- _WHAT THE TASK ASKS_
The answer should be an exact repeat of the stretch of material below from the line containing "When F2FeNbNiO4 (Pm)" through the line containing "energy among non-FM".
Start of MATERIAL FOR THE TASK
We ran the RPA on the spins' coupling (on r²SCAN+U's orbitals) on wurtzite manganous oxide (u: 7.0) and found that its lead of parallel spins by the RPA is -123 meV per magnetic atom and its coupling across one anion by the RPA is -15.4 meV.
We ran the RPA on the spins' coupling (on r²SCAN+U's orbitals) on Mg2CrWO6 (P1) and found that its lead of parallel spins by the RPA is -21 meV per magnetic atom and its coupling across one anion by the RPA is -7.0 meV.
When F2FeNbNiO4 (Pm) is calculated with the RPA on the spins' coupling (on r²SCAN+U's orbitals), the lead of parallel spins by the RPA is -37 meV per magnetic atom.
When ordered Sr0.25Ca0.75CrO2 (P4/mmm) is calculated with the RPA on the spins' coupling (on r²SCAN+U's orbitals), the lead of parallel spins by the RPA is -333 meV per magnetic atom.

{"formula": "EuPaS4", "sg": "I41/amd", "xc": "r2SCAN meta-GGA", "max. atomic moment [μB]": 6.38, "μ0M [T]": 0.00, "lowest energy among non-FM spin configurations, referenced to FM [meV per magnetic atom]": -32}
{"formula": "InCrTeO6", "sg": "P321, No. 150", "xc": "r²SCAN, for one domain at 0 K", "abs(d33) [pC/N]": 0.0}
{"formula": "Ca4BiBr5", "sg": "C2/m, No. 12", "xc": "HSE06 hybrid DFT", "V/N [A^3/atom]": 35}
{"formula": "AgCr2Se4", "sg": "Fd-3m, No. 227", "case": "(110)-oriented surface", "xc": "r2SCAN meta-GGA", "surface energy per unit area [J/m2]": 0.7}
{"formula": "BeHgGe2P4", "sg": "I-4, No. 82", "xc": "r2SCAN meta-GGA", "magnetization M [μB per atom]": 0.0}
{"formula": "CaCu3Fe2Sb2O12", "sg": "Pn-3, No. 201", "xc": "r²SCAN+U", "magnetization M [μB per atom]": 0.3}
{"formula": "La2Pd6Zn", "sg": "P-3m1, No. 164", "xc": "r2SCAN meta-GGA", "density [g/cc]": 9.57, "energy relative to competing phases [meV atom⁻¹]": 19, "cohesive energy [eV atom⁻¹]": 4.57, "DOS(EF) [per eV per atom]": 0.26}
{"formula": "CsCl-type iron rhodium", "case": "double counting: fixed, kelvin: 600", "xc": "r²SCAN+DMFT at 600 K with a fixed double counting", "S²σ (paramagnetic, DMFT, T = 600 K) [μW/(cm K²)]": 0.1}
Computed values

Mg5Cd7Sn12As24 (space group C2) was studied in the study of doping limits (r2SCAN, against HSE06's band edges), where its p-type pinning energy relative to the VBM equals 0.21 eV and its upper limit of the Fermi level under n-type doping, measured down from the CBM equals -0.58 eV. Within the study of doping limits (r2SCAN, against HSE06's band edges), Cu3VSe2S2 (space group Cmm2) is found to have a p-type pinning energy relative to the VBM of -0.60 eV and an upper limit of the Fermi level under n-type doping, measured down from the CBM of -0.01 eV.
End of MATERIAL FOR THE TASK
Start of MATERIAL FOR THE TASK
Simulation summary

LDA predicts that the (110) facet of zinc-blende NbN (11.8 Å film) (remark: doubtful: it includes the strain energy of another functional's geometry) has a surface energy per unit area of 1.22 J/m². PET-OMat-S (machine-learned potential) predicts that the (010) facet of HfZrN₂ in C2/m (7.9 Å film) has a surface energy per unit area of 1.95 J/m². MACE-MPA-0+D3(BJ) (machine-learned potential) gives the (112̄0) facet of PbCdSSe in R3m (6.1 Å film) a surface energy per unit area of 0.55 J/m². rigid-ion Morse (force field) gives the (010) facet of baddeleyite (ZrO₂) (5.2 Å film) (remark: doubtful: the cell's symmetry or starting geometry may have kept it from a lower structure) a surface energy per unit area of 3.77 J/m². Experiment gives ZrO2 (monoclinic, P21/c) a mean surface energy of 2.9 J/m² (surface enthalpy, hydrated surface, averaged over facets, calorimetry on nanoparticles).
End of MATERIAL FOR THE TASK
- _ANSWER SECTION_
When F2FeNbNiO4 (Pm) is calculated with the RPA on the spins' coupling (on r²SCAN+U's orbitals), the lead of parallel spins by the RPA is -37 meV per magnetic atom.
When ordered Sr0.25Ca0.75CrO2 (P4/mmm) is calculated with the RPA on the spins' coupling (on r²SCAN+U's orbitals), the lead of parallel spins by the RPA is -333 meV per magnetic atom.

{"formula": "EuPaS4", "sg": "I41/amd", "xc": "r2SCAN meta-GGA", "max. atomic moment [μB]": 6.38, "μ0M [T]": 0.00, "lowest energy among non-FM spin configurations, referenced to FM [meV per magnetic atom]": -32}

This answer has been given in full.